__Activity__
Collect each line of the entries that holds the string "calculated".
START Information provided
Simulation summary

With PBEsol, we obtain for Fe3 Mn2 (Fmmm, no. 69) a density of electronic states g(E) within roughly 0.2 eV on either side of the Fermi level of 1.316 states/eV per atom, a spin polarization ratio near the Fermi energy of 47.44 % and a largest atomic spin magnetic moment of 2.215 μ_B.

Calculations on Au1 Cl3 In2 (P-3m1, no. 164) (under an applied pressure of 3 GPa) with HSEsol yield a calculated E_g of 1.40 eV.

As measured, AlN (P63mc) has a band gap of 6.0 eV (wurtzite, 300 K). With PBEsol0, we obtain for wurtzite AlN (P63mc) a calculated direct band gap of 6.182 eV.

With MACE-MPA-0 (machine-learned potential), we obtain for HgTe (F-43m) (-0.8% uniaxial strain along [110]) a strain energy of 0.301 meV atom⁻¹ and a σ (uniaxial, tension positive) of -0.324 GPa.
END Information provided
__Final answer__
Calculations on Au1 Cl3 In2 (P-3m1, no. 164) (under an applied pressure of 3 GPa) with HSEsol yield a calculated E_g of 1.40 eV.
As measured, AlN (P63mc) has a band gap of 6.0 eV (wurtzite, 300 K). With PBEsol0, we obtain for wurtzite AlN (P63mc) a calculated direct band gap of 6.182 eV.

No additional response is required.